Exercise details: Set down each line of the listing below exactly as it is written.

Source material:
compound & space group & system & theory & energy of mixing [meV atom⁻¹] & alloy interaction parameter [eV per shared site] & net spin moment m$_{s}$ [Bohr magnetons per atom] & ρ [g/cm³] & deviation from Vegard's law, (V − V$_{Vegard}$)/V$_{Vegard}$ [%] \\
\hline
GdTi$_{0.125}$Sc$_{0.875}$O$_{3}$ & Pnma & disordered solid solution & r²SCAN+U & 1.8 & 0.084 & 1.38 & 6.69 & 0.0 \\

Answer box:
compound & space group & system & theory & energy of mixing [meV atom⁻¹] & alloy interaction parameter [eV per shared site] & net spin moment m$_{s}$ [Bohr magnetons per atom] & ρ [g/cm³] & deviation from Vegard's law, (V − V$_{Vegard}$)/V$_{Vegard}$ [%] \\
\hline
GdTi$_{0.125}$Sc$_{0.875}$O$_{3}$ & Pnma & disordered solid solution & r²SCAN+U & 1.8 & 0.084 & 1.38 & 6.69 & 0.0 \\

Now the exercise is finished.